→ **TASK**:
The required output is every line from the beginning of the entries below through the line that includes "Ir 2.711 9.386 9.381", copied exactly.

[Records from a collection]
....

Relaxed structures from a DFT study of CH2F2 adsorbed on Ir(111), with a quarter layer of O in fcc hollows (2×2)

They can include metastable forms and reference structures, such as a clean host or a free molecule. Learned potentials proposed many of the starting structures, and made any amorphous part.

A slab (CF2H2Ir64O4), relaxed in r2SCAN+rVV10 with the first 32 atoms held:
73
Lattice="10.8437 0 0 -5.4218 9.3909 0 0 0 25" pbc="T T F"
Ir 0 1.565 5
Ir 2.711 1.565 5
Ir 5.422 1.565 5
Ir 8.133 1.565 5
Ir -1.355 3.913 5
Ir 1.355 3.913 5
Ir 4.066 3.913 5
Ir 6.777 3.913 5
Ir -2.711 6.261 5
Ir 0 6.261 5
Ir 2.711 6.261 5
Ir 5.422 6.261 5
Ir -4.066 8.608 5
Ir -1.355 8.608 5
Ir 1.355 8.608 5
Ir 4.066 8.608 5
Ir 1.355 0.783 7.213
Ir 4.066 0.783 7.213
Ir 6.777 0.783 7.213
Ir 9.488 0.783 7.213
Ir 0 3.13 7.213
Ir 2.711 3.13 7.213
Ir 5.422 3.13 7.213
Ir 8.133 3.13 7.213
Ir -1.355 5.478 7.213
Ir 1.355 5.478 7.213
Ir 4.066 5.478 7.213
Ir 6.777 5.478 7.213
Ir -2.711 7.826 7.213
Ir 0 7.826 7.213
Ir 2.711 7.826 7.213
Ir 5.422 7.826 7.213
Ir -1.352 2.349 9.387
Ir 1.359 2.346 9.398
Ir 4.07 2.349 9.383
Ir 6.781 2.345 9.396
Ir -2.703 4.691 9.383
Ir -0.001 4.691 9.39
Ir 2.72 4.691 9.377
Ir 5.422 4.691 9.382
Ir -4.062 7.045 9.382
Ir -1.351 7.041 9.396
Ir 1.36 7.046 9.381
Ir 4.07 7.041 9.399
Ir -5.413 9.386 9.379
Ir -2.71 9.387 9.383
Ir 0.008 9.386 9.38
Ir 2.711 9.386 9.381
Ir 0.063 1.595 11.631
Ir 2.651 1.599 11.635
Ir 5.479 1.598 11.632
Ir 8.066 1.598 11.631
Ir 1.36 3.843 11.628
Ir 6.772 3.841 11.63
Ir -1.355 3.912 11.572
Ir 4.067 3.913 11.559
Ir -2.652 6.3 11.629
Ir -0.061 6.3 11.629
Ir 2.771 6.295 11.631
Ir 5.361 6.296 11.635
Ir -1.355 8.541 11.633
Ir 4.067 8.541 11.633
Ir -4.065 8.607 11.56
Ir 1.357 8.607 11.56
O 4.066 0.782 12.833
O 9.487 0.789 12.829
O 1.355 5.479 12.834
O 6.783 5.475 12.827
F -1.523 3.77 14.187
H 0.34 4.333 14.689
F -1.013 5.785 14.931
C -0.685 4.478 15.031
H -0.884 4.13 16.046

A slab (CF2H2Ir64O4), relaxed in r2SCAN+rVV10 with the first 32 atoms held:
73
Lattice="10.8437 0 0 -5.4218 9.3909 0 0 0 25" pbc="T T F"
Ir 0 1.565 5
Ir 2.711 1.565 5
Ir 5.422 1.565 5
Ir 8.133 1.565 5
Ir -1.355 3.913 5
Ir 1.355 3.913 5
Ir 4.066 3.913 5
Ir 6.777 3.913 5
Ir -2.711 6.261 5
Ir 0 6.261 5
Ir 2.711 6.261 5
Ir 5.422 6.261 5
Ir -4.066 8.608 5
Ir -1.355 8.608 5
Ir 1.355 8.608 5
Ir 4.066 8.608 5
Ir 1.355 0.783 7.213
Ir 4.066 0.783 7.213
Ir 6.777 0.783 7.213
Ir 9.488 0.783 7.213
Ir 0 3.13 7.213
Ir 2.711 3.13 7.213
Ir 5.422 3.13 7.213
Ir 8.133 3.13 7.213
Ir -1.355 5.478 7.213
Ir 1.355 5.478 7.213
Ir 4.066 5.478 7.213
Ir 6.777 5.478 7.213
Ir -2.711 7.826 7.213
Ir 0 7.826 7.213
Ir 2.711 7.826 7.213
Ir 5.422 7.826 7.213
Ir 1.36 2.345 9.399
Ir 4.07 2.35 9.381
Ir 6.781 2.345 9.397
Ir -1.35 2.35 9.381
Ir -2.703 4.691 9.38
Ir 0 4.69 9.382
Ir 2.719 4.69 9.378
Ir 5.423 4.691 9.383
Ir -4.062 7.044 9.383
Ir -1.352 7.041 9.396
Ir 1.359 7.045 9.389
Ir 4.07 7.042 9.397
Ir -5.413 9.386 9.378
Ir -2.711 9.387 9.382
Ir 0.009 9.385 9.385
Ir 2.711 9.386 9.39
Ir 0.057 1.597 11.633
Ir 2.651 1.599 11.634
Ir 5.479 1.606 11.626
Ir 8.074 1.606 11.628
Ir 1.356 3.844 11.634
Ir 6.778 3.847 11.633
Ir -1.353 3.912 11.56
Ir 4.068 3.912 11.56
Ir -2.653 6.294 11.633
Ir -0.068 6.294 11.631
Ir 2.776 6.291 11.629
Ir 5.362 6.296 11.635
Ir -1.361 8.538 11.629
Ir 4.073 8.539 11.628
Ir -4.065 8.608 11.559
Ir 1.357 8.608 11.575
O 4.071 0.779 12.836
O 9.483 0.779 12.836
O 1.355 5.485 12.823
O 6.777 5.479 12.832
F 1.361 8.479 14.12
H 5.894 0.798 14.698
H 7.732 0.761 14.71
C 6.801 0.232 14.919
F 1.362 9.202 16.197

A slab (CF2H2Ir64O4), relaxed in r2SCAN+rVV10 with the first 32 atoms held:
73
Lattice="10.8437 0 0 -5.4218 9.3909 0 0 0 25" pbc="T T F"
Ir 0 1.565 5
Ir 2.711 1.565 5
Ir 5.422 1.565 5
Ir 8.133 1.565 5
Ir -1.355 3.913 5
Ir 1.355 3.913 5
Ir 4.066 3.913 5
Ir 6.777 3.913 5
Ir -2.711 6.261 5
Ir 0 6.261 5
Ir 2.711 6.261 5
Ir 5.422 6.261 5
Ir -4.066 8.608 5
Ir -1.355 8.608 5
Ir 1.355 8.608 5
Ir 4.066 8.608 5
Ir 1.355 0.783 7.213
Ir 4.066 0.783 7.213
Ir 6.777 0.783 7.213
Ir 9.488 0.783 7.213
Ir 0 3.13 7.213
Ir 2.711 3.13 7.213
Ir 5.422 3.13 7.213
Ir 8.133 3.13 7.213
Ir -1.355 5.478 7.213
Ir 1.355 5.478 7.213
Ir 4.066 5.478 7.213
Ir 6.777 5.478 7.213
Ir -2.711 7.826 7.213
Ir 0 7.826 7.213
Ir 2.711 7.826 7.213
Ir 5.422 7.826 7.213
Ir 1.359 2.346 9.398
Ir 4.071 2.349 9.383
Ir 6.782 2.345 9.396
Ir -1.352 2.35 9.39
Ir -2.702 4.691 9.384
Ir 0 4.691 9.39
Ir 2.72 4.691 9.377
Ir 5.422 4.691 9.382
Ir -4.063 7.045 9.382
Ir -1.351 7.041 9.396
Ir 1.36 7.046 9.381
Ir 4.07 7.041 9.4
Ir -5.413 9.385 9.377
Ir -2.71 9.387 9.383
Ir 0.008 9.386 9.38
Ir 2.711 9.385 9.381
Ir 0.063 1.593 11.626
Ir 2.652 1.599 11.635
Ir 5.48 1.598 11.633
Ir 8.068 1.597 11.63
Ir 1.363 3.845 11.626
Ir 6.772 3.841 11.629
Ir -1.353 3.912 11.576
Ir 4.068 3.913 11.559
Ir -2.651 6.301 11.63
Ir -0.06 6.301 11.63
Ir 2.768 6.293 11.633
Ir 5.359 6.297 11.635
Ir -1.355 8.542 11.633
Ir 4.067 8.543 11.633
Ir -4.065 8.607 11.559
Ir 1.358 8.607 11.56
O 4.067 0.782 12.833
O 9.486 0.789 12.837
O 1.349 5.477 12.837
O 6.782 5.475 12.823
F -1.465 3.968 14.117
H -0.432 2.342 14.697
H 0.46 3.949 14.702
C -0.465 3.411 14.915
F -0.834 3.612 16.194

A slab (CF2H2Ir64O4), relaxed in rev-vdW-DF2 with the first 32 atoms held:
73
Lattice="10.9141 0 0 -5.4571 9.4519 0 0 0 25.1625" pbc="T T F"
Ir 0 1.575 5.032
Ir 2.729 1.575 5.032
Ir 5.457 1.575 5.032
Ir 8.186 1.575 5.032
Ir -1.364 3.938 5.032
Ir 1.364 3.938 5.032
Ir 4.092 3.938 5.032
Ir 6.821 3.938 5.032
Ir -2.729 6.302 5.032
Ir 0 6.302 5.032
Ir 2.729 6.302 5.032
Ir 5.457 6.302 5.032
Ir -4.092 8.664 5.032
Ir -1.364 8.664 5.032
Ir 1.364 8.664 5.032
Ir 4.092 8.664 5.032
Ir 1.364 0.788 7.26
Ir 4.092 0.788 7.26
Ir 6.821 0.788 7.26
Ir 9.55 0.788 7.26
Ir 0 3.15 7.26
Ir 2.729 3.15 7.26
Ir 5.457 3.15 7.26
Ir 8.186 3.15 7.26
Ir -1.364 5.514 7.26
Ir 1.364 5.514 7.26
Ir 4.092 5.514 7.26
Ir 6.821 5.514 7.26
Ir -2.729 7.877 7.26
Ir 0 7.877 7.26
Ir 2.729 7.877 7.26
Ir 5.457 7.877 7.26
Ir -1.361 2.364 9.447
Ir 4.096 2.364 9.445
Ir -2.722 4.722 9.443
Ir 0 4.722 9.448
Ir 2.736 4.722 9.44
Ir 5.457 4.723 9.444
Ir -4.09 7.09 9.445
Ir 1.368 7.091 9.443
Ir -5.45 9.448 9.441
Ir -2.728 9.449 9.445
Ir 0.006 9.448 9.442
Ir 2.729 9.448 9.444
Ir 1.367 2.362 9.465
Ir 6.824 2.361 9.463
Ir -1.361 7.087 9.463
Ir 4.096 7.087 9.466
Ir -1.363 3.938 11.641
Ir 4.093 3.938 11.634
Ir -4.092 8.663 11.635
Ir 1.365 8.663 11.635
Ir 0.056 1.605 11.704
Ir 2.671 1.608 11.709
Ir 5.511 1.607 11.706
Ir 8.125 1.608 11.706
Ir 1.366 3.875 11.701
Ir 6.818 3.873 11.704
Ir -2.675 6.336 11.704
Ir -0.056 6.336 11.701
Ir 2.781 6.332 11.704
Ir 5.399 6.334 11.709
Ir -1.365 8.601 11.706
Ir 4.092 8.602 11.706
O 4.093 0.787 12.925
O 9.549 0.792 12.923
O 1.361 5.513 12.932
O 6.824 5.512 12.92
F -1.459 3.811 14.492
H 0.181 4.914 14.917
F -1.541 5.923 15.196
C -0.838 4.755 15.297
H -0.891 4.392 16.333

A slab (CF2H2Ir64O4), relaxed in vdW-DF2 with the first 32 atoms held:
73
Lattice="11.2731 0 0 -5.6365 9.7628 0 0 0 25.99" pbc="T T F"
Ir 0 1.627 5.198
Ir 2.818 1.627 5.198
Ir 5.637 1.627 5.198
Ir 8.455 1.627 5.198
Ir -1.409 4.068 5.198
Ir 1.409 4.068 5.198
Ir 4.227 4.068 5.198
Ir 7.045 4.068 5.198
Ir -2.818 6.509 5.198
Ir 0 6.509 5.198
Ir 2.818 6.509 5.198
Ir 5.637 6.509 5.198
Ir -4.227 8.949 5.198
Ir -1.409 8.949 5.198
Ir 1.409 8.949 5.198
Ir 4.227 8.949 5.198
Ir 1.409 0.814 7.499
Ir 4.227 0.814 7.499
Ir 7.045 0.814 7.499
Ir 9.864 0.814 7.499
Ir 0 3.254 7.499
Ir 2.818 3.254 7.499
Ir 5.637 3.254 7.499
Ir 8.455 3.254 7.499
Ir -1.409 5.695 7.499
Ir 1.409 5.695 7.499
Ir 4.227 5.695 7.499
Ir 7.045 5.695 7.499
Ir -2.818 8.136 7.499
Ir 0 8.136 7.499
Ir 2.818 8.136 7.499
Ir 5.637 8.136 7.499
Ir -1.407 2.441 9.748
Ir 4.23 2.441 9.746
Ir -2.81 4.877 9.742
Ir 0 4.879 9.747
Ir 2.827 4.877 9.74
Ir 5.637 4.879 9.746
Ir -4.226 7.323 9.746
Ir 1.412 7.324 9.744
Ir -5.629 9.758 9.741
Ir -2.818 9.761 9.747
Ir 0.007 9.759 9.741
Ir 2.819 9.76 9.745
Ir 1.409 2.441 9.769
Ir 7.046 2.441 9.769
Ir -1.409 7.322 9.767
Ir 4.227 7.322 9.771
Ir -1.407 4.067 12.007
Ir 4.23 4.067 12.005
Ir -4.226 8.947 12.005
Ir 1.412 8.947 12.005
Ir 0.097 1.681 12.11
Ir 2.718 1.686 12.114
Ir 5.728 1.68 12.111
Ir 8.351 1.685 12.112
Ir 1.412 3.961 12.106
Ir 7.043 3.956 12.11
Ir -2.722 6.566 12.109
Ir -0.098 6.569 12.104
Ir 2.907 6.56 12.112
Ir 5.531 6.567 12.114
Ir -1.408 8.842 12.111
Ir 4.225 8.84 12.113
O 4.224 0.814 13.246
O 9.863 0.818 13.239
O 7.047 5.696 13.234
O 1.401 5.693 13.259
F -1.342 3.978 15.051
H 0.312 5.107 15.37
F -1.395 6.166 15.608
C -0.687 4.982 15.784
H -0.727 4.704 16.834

....

→ **EXERCISE RESPONSE**:
Relaxed structures from a DFT study of CH2F2 adsorbed on Ir(111), with a quarter layer of O in fcc hollows (2×2)

They can include metastable forms and reference structures, such as a clean host or a free molecule. Learned potentials proposed many of the starting structures, and made any amorphous part.

A slab (CF2H2Ir64O4), relaxed in r2SCAN+rVV10 with the first 32 atoms held:
73
Lattice="10.8437 0 0 -5.4218 9.3909 0 0 0 25" pbc="T T F"
Ir 0 1.565 5
Ir 2.711 1.565 5
Ir 5.422 1.565 5
Ir 8.133 1.565 5
Ir -1.355 3.913 5
Ir 1.355 3.913 5
Ir 4.066 3.913 5
Ir 6.777 3.913 5
Ir -2.711 6.261 5
Ir 0 6.261 5
Ir 2.711 6.261 5
Ir 5.422 6.261 5
Ir -4.066 8.608 5
Ir -1.355 8.608 5
Ir 1.355 8.608 5
Ir 4.066 8.608 5
Ir 1.355 0.783 7.213
Ir 4.066 0.783 7.213
Ir 6.777 0.783 7.213
Ir 9.488 0.783 7.213
Ir 0 3.13 7.213
Ir 2.711 3.13 7.213
Ir 5.422 3.13 7.213
Ir 8.133 3.13 7.213
Ir -1.355 5.478 7.213
Ir 1.355 5.478 7.213
Ir 4.066 5.478 7.213
Ir 6.777 5.478 7.213
Ir -2.711 7.826 7.213
Ir 0 7.826 7.213
Ir 2.711 7.826 7.213
Ir 5.422 7.826 7.213
Ir -1.352 2.349 9.387
Ir 1.359 2.346 9.398
Ir 4.07 2.349 9.383
Ir 6.781 2.345 9.396
Ir -2.703 4.691 9.383
Ir -0.001 4.691 9.39
Ir 2.72 4.691 9.377
Ir 5.422 4.691 9.382
Ir -4.062 7.045 9.382
Ir -1.351 7.041 9.396
Ir 1.36 7.046 9.381
Ir 4.07 7.041 9.399
Ir -5.413 9.386 9.379
Ir -2.71 9.387 9.383
Ir 0.008 9.386 9.38
Ir 2.711 9.386 9.381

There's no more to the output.